■ **Required work**: In the records below, pick out all lines containing the word "periodic".

Content starts

Relaxed structures from a DFT study of Sb on Ga's site in GaAlAs2 (P-4m2)

They can include metastable forms and reference structures, such as a clean host or a free molecule. Learned potentials proposed many of the starting structures, and made any amorphous part.

A periodic cell (Al12As24Ga11Sb, charge +2), relaxed in r2SCAN:
48
Lattice="-4.0142 -8.0284 -5.6691 4.0142 -8.0284 5.6691 -8.0284 4.0142 5.6691" pbc="T T T"
Al -6.084 -6.043 -2.792
As -2.024 -12.035 -1.422
As -6.017 -8.033 -1.4
As -2.011 -8.032 -1.394
As -6.005 -4.013 -1.438
As -2.026 -4.023 -1.43
Ga -4.015 -8.029 0.024
Ga -4.02 -4.034 0.008
Ga -7.957 -4.021 0.052
As -4.005 -10.044 1.424
As -0.012 -10.024 1.423
As -8.012 -6.035 1.421
As -4.011 -6.025 1.424
As -0.01 -6.035 1.426
As -8.011 -1.995 1.41
As -4.026 -2.026 1.416
As 0 -13.933 1.502
As 0.001 -2.131 1.504
Al -6.03 -9.97 2.789
Al -2.011 -10.031 2.839
Al -6.008 -6.011 2.834
Al -2.014 -6.016 2.833
Al -6.021 -2.016 2.84
Al -9.966 -6 2.872
Al -9.964 -2.034 2.87
Al -2.073 -1.993 2.873
As 1.864 -8.026 4.148
As -5.881 -12.039 4.153
As -6.012 -8.016 4.238
As -2.013 -8.023 4.231
As -6.022 -4.015 4.238
As -2.002 -4.016 4.234
As -6.014 -0.009 4.241
Ga -8.022 -7.965 5.617
Ga -4.017 -4.011 5.642
Ga -8.027 -0.068 5.619
Ga -4.011 -8.025 5.657
Ga -0.073 -8.036 5.721
Ga -8.01 -4.013 5.663
Ga -0.017 -3.997 5.662
Ga -4.018 0.001 5.666
As -4.012 -6.013 7.059
As -0.003 -6.003 7.077
As -4.011 -2.013 7.063
Al -6.009 -6.082 8.452
Al -2.021 -6.08 8.462
Al -6.007 -1.941 8.452
Sb -4.017 -4.016 11.32

A periodic cell (Al12As24Ga11Sb), relaxed in r2SCAN:
48
Lattice="-4.0142 -8.0284 -5.6691 4.0142 -8.0284 5.6691 -8.0284 4.0142 5.6691" pbc="T T T"
Al -2.027 -10.071 -2.809
Al -6.106 -5.976 -2.783
Al -2.019 -5.968 -2.819
As -1.988 -8.011 -1.48
As -2.013 -12.053 -1.39
As -6.026 -8.014 -1.433
As -6.009 -3.985 -1.386
As -2.003 -4.008 -1.375
Ga -3.976 -7.996 -0.053
Ga -0.004 -11.966 -0.006
Ga -0.005 -4.099 0.015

Content ends

■ **Solution to the problem**:
A periodic cell (Al12As24Ga11Sb, charge +2), relaxed in r2SCAN:
A periodic cell (Al12As24Ga11Sb), relaxed in r2SCAN:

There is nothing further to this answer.